## Exercise aim
There is material below. Print exactly the lines starting at the line with "Si -6.349 18.844 22.273" and ending at the line with "O 6.649 19.32 22.723", ends included, and no others.
• • • • •
Relaxed structures from a DFT study of an O vacancy near the interface of SiO2 on Si(111)

They can include metastable forms and reference structures, such as a clean host or a free molecule. Learned potentials proposed many of the starting structures, and made any amorphous part.

A periodic cell (H12O169Si364), relaxed in HSE06:
545
Lattice="11.5491 13.3358 0 -11.5491 13.3358 0 -0.2515 0.7446 30.4363" pbc="T T T"
Si 7.587 13.614 0.396
Si -1.998 3.634 0.591
Si -2.012 16.959 0.559
Si -0.104 0.283 0.695
Si 0.02 6.902 0.735
Si 3.74 6.917 0.739
Si -5.949 10.337 0.695
Si -1.964 10.267 0.675
Si 1.844 10.284 0.727
Si 5.606 10.354 0.672
Si -3.948 13.545 0.655
Si -0.104 13.624 0.696
Si 1.949 16.799 0.749
Si 0.016 20.247 0.732
Si 3.751 20.275 0.744
Si -1.966 23.615 0.664
Si 1.848 23.622 0.737
Si 1.951 3.457 0.76
Si -7.777 13.735 0.798
Si 3.768 13.731 0.792
Si -5.877 16.937 0.838
Si 5.668 16.954 0.83
Si -3.936 20.189 0.848
Si -3.932 6.86 0.865
Si 7.589 9.174 1.332
Si -3.959 9.176 1.356
Si 9.486 12.52 1.374
Si 5.711 12.565 1.417
Si -3.903 15.803 1.405
Si -0.093 15.848 1.444
Si 7.64 15.8 1.366
Si -0.088 2.505 1.458
Si 1.884 5.722 1.503
Si -1.939 5.815 1.508
Si -0.06 9.14 1.491
Si -7.8 9.159 1.527
Si 3.755 9.156 1.494
Si -9.701 12.526 1.459
Si -5.881 12.527 1.51
Si -2.008 12.481 1.47
Si 1.846 12.523 1.454
Si -1.943 19.143 1.486
Si 1.888 19.068 1.485
Si -0.064 22.487 1.492
Si -5.891 19.157 1.586
Si 5.658 19.167 1.594
Si -7.731 15.844 1.768
Si 3.818 15.847 1.755
Si 7.613 9.166 3.737
Si -0.079 2.495 3.83
Si -0.074 9.145 3.841
Si -3.934 9.165 3.757
Si 3.775 9.156 3.844
Si -9.704 12.503 3.824
Si -2.004 12.486 3.827
Si 1.844 12.502 3.819
Si 5.708 12.52 3.793
Si 9.519 12.504 3.757
Si -3.905 15.811 3.792
Si -0.082 15.834 3.82
Si 7.641 15.811 3.761
Si -1.967 19.141 3.84
Si 1.866 19.118 3.848
Si -0.078 22.485 3.839
Si -1.965 5.81 3.856
Si 1.865 5.779 3.861
Si -7.778 9.157 3.871
Si -5.863 12.501 3.863
Si -5.867 19.163 3.915
Si 5.681 19.166 3.921
Si 3.788 15.83 4.043
Si -7.76 15.829 4.054
Si -3.911 4.698 4.591
Si -2.015 8.049 4.601
Si 1.853 8.024 4.609
Si -5.837 8.067 4.636
Si 5.712 8.067 4.622
Si -7.79 11.387 4.64
Si -3.929 11.37 4.604
Si -0.075 11.377 4.609
Si 3.78 11.396 4.595
Si 7.619 11.377 4.574
Si -1.994 14.708 4.613
Si 9.546 14.708 4.597
Si -3.91 18.037 4.6
Si -0.061 18.036 4.648
Si -2.019 21.384 4.587
Si 1.846 21.359 4.612
Si -0.098 24.728 4.574
Si -0.062 4.698 4.658
Si 3.777 4.727 4.731
Si -9.725 14.704 4.67
Si -5.807 14.706 4.678
Si 1.824 14.705 4.659
Si 5.745 14.708 4.657
Si 3.774 18.063 4.726
Si 7.627 11.371 6.944
Si -0.092 24.719 6.941
Si -3.912 4.706 6.952
Si -0.066 4.705 7.003
Si -2.006 8.045 6.971
Si 1.854 8.033 6.962
Si -5.838 8.058 6.99
Si 5.711 8.06 6.979
Si -7.782 11.382 6.997
Si -3.92 11.366 6.967
Si -0.079 11.375 6.966
Si 3.777 11.385 6.964
Si -9.718 14.7 7.023
Si -5.823 14.701 7.02
Si -1.998 14.708 6.973
Si 1.831 14.7 7.014
Si 5.727 14.7 7.003
Si 9.547 14.706 6.962
Si -3.912 18.046 6.959
Si -0.066 18.043 6.995
Si -2.01 21.381 6.959
Si 1.85 21.369 6.964
Si 3.779 4.719 7.055
Si 3.776 18.054 7.051
Si -1.999 3.594 7.75
Si 1.846 10.258 7.737
Si 1.827 23.595 7.736
Si -0.097 0.25 7.781
Si 1.849 3.593 7.795
Si -3.923 6.927 7.767
Si -0.071 6.938 7.758
Si 3.784 6.95 7.775
Si -5.846 10.277 7.775
Si -1.996 10.264 7.769
Si 5.705 10.28 7.76
Si -7.771 13.604 7.79
Si -3.906 13.58 7.773
Si -0.092 13.585 7.785
Si 3.78 13.602 7.774
Si 7.641 13.58 7.766
Si -5.824 16.935 7.766
Si -1.998 16.933 7.752
Si 1.847 16.928 7.789
Si 5.724 16.932 7.756
Si -3.925 20.268 7.765
Si -0.076 20.274 7.753
Si 3.781 20.284 7.775
Si -2.001 23.603 7.752
Si -1.998 3.601 10.099
Si 1.852 3.597 10.139
Si -3.924 6.931 10.133
Si -0.061 6.936 10.118
Si 3.783 6.936 10.121
Si 1.834 10.246 10.095
Si -5.844 10.272 10.13
Si -1.993 10.266 10.134
Si 5.704 10.274 10.119
Si -3.917 13.579 10.123
Si -0.098 13.582 10.142
Si 3.778 13.6 10.141
Si 7.631 13.579 10.117
Si 11.45 13.583 10.139
Si -5.817 16.935 10.109
Si -1.998 16.938 10.099
Si 1.85 16.93 10.133
Si 5.731 16.931 10.1
Si -3.926 20.271 10.132
Si -0.063 20.274 10.112
Si 3.782 20.27 10.12
Si -1.997 23.605 10.121
Si 1.826 23.584 10.094
Si -7.772 13.604 10.155
Si -0.088 2.484 10.884
Si -1.984 5.828 10.886
Si 1.866 5.821 10.915
Si -0.083 9.142 10.945
Si -7.785 9.16 10.872
Si -3.914 9.161 10.915
Si 3.769 9.16 10.876
Si -9.712 12.462 10.881
Si -5.841 12.487 10.934
Si 1.84 12.46 10.878
Si 5.708 12.487 10.928
Si -3.901 15.803 10.886
Si -0.089 15.819 10.884
Si 3.802 15.849 10.882
Si 7.647 15.802 10.884
Si -7.746 15.854 10.894
Si -5.855 19.146 10.912
Si 5.695 19.141 10.907
Si -1.985 19.166 10.88
Si 1.863 19.155 10.907
Si -3.916 22.502 10.91
Si -0.089 22.481 10.937
Si -2.02 12.478 10.961
Si 9.528 12.478 10.957
Si -0.081 2.487 13.225
Si -1.968 5.832 13.235
Si 3.762 9.155 13.216
Si -9.72 12.444 13.226
Si 1.829 12.442 13.222
Si -3.887 15.798 13.232
Si -0.084 15.82 13.225
Si 7.661 15.798 13.232
Si -7.731 15.882 13.24
Si 3.817 15.875 13.228
Si -1.968 19.169 13.226
Si 3.76 22.489 13.212
Si 1.878 5.818 13.277
Si -0.1 9.129 13.326
Si -3.911 9.163 13.277
Si -5.845 12.488 13.298
Si -2.047 12.485 13.333
Si 5.703 12.487 13.293
Si 9.504 12.486 13.33
Si -5.861 19.135 13.273
Si 5.688 19.127 13.267
Si 1.876 19.152 13.267
Si -3.912 22.504 13.272
Si -0.101 22.47 13.315
Si -9.661 14.708 13.837
Si 1.886 14.705 13.829
Si -3.884 4.694 13.94
Si -5.855 8.04 13.942
Si -3.884 18.032 13.929
Si -0.053 4.703 14.023
Si 5.695 8.047 13.951
Si -7.781 11.357 14.02
Si 3.767 11.359 14.021
Si -5.831 14.741 14.022
Si 5.718 14.738 14.019
Si -0.055 18.038 14.015
Si 1.866 21.371 14.045
Si -2.039 8.011 14.142
Si 1.87 8.035 14.059
Si -0.12 11.37 14.062
Si -1.977 14.722 14.114
Si 9.575 14.724 14.108
Si -2.036 21.351 14.124
Si -0.118 24.708 14.067
Si -3.961 11.352 14.179
Si 7.589 11.356 14.177
Si -7.777 18.069 14.192
Si 3.769 18.061 14.175
Si -9.619 14.685 16.119
Si 1.925 14.679 16.11
Si -3.856 17.996 16.242
Si -5.862 8.031 16.259
Si 5.695 8.049 16.27
Si 7.691 17.988 16.257
Si -0.02 4.712 16.371
Si 1.882 8.035 16.416
Si -7.811 11.342 16.366
Si 3.732 11.343 16.366
Si -0.183 11.359 16.418
Si 5.715 14.742 16.362
Si -5.834 14.751 16.364
Si -0.022 18.047 16.361
Si 1.878 21.371 16.398
Si -0.176 24.698 16.425
Si -2.085 7.942 16.545
Si -1.949 14.742 16.506
Si 9.608 14.746 16.497
Si -2.07 21.285 16.519
Si -4.011 11.326 16.596
Si 7.546 11.335 16.595
Si -7.774 18.083 16.644
Si 3.768 18.063 16.619
Si -7.749 13.584 17.022
Si 0.067 13.619 17.049
Si 3.795 13.584 17.02
Si 1.76 10.275 17.091
Si -11.478 13.625 17.056
Si 1.812 16.782 17.14
Si 1.768 23.61 17.09
Si 1.821 3.455 17.151
Si -1.928 3.676 17.242
Si -4.117 6.776 17.178
Si -0.042 6.926 17.174
Si -3.943 13.635 17.163
Si 7.618 13.643 17.161
Si -5.745 16.983 17.157
Si -1.932 17.016 17.234
Si 5.796 16.97 17.156
Si -4.092 20.128 17.15
Si -0.038 20.261 17.162
Si 3.865 7.071 17.336
Si -5.995 10.144 17.269
Si -2.069 10.169 17.309
Si 5.559 10.167 17.274
Si 3.848 20.379 17.299
Si -2.065 23.502 17.302
H -7.806 13.619 18.501
H 3.737 13.623 18.498
O -11.007 13.8 18.636
O 0.552 13.787 18.625
O 1.527 2.996 18.726
O -4.68 6.445 18.721
O 1.636 10.308 18.721
O 1.515 16.327 18.715
O -4.613 19.803 18.705
O 1.668 23.643 18.722
O -4.137 13.835 18.788
O 7.45 13.859 18.786
O -5.391 17.217 18.762
O 6.122 17.195 18.766
O -1.806 3.9 18.882
O 4.169 7.483 18.932
O -6.297 9.825 18.881
O 5.255 9.886 18.892
O -1.811 17.251 18.871
O 4.132 20.76 18.904
O -2.023 23.29 18.949
O -2.02 9.99 18.959
Si 0.179 6.815 19.503
Si -10.351 14.971 19.542
Si 1.19 14.965 19.532
Si 0.177 20.164 19.492
Si -4.967 18.512 19.647
Si 6.545 18.48 19.668
Si -7 8.704 19.848
H 1.229 5.839 19.87
Si 4.554 8.778 19.876
H 1.222 19.186 19.871
O -1.281 19.613 20.035
O -1.274 6.255 20.055
O 0.615 8.278 20.108
Si 1.61 9.568 20.146
O -3.616 11.668 20.142
O 7.981 11.682 20.109
O 0.613 21.628 20.094
Si 1.633 22.896 20.143
Si -2.022 4.812 20.217
Si -3.532 13.276 20.159
Si 8.033 13.289 20.161
Si -2.009 18.162 20.208
O -2.005 13.751 20.31
O -9.009 14.43 20.258
O 2.532 14.436 20.256
O -3.615 4.902 20.449
Si -2.666 10.386 20.386
O 9.542 13.795 20.368
Si -2.64 23.725 20.377
O 3.142 9.225 20.522
O -3.601 18.244 20.465
O 3.157 22.517 20.516
O 0.132 1.907 20.718
O 0.111 15.23 20.698
O 5.316 18.621 20.73
O -6.22 18.723 20.664
O -3.556 9.216 21.045
O -6.004 8.451 21.123
O -3.542 22.59 21.078
O 5.534 8.602 21.182
O 1.095 10.649 21.216
O 1.142 23.983 21.221
O -1.515 10.725 21.445
O 7.183 13.826 21.386
O -4.328 13.864 21.399
Si -0.928 14.218 21.41
Si 10.655 14.228 21.444
O -1.469 24.064 21.41
O -6.782 14.709 21.536
O 4.758 14.769 21.527
O -1.378 17.506 21.524
O -1.443 4.15 21.552
Si -8.377 14.791 21.691
Si 3.16 14.82 21.683
O -0.165 12.903 21.944
O -0.129 26.235 21.937
Si -4.822 9.1 22.047
Si -0.132 11.292 22.021
Si -0.095 24.624 22.012
Si 6.75 9.204 22.099
O -8.821 16.285 22.134
O 2.696 16.315 22.11
Si -6.349 18.844 22.273
Si 5.188 18.764 22.341
Si -5.522 14.197 22.39
Si 6.009 14.224 22.373
O 1.395 6.787 22.581
O -5.229 10.547 22.639
O -1.588 15.108 22.597
O 1.428 20.247 22.586
O 6.467 10.672 22.724
O 10.047 15.105 22.669
O 6.649 19.32 22.723
O -4.908 19.433 22.675
O 3.948 6.432 22.757
O -8.896 13.766 22.839
O 2.655 13.793 22.837
O 3.955 19.732 22.789
Si -1.109 3.337 22.891
H 0.605 7.182 22.949
Si -1.13 16.653 22.859
O -6.411 17.428 23.047
H 0.661 20.682 22.96
O 0.438 3.455 23.232
O -5.957 12.916 23.235
O 5.528 12.976 23.244
O 5.067 17.394 23.205
O 0.404 16.645 23.27
O -4.41 8.314 23.42
O -5.001 15.295 23.434
O 6.587 15.315 23.395
Si 1.997 3.382 23.519
Si 1.972 16.711 23.51
O -4.424 21.73 23.469
O 0.021 24.159 23.54
Si 2.559 6.327 23.608
O 0.009 10.841 23.551
Si 2.549 19.688 23.611
Si -5.502 11.529 23.883
Si 6.069 11.646 23.946
Si -4.504 6.822 24.029
O 2.348 18.158 24.041
Si -4.516 20.216 24.014
O 2.473 4.794 24.076
O -1.862 17.333 24.111
O -1.831 3.974 24.174
Si 5.993 16.546 24.225
Si -5.575 16.604 24.151
Si -9.274 14.027 24.399
Si 2.298 14.053 24.403
O -9.213 15.616 24.65
O 2.416 15.643 24.642
O -3.124 19.641 24.632
O -3.113 6.27 24.679
O -10.786 13.568 24.67
O 0.776 13.632 24.684
O -6.727 11.039 24.804
O 4.84 11.058 24.804
O -4.327 17.373 24.795
O 7.235 17.351 24.82
O 2.312 10.865 24.929
O -4.219 11.745 24.861
H -1.662 13.102 24.872
H 9.859 13.106 24.897
O 2.357 7.139 25.004
Si 0.729 10.582 24.959
O 7.27 12.027 24.99
O 2.388 20.47 25.028
Si 0.722 23.904 24.959
O 2.299 24.212 24.959
Si -2.899 4.703 25.108
Si -2.909 18.075 25.058
O -5.743 19.943 25.057
O 5.813 19.928 25.076
O 0.58 9.024 25.302
O -8.228 13.24 25.343
O 3.319 13.236 25.348
O 0.594 22.341 25.289
O -6.558 16.244 25.377
O 5.138 16.062 25.508
Si -7.998 11.657 25.584
Si 3.552 11.651 25.575
Si -0.414 13.076 25.63
Si -0.429 26.385 25.633
O 0.038 11.563 26.04
O -0.005 24.863 26.036
Si 1.456 7.924 26.09
Si 1.477 21.26 26.1
Si -4.011 11.968 26.454
Si 7.49 12.006 26.601
O -2.465 17.966 26.608
Si -5.808 19.615 26.645
O -2.508 4.544 26.668
Si 5.738 19.594 26.662
O -4.032 13.531 26.849
O -2.61 11.289 26.902
O 8.911 11.291 26.916
Si -6.45 16.617 26.944
O 0.326 7.121 26.952
O -0.581 13.971 26.951
O 10.999 13.952 26.953
Si 5.152 16.563 27.047
O 0.346 20.458 26.963
O 5.825 18.037 27.07
O -5.717 18.059 27.056
O -4.524 7.045 27.186
O 2.451 8.559 27.198
O 6.337 11.099 27.23
O -7.782 11.446 27.176
O 3.749 11.418 27.167
O -4.522 20.411 27.164
O 2.47 21.914 27.199
O 4.36 6.795 27.266
O -5.184 11.245 27.265
O 7.434 13.441 27.348
O 4.362 20.121 27.287
O -7.89 16.698 27.641
O 3.665 16.656 27.638
O -5.626 15.466 27.703
O -0.606 3.131 27.81
O -0.919 9.368 27.8
O -3.061 15.735 27.819
O -0.621 16.491 27.806
O -0.919 22.7 27.775
O -9.948 15.135 27.902
O 1.569 15.141 27.9
Si -2.135 17.039 27.895
Si 0.008 1.652 28.04
Si -2.12 3.664 27.97
Si 3.721 8.038 28.049
O -6.663 9.223 28.025
Si -6.532 10.827 28.004
Si 4.984 10.795 28.012
Si -4.249 14.682 27.96
Si -0.024 15.004 28.041
O 5.957 15.521 27.983
Si 3.762 21.41 28.03
O -2.087 7.048 28.075
Si -0.649 7.779 28.074
O 4.821 9.203 28.134
Si -2.235 10.271 28.098
O 8.529 15.668 28.058
O -2.081 20.378 28.076
Si -0.645 21.116 28.069
Si -2.228 23.603 28.096
Si -3.575 7.63 28.311
O -3.473 9.239 28.277
Si -3.571 20.961 28.309
O -3.457 22.568 28.31
Si 7.29 14.692 28.38
Si -8.848 15.989 28.715
Si 2.68 15.982 28.709
O -2.333 17.761 29.335
O -2.265 4.467 29.37
O -0.386 1.068 29.489
O -0.008 7.603 29.538
O 3.329 7.593 29.538
O -2.068 11.104 29.467
O -6.478 11.341 29.523
O 5.089 11.391 29.5
O -4.254 14.077 29.455
O -0.431 14.422 29.49
O -0.008 20.956 29.536
O 3.387 21.024 29.539
O -2.045 24.443 29.458
O 1.979 3.814 29.604
O -8.041 14.921 29.637
O 3.469 14.902 29.631
O 1.977 17.158 29.592
O -4.246 7.219 29.702
H 1.598 11.002 29.672
O -4.255 20.529 29.688
H 1.615 24.333 29.682
H -6.288 17.696 29.795
H 5.239 17.737 29.79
• • • • •
## Exercise answer
Si -6.349 18.844 22.273
Si 5.188 18.764 22.341
Si -5.522 14.197 22.39
Si 6.009 14.224 22.373
O 1.395 6.787 22.581
O -5.229 10.547 22.639
O -1.588 15.108 22.597
O 1.428 20.247 22.586
O 6.467 10.672 22.724
O 10.047 15.105 22.669
O 6.649 19.32 22.723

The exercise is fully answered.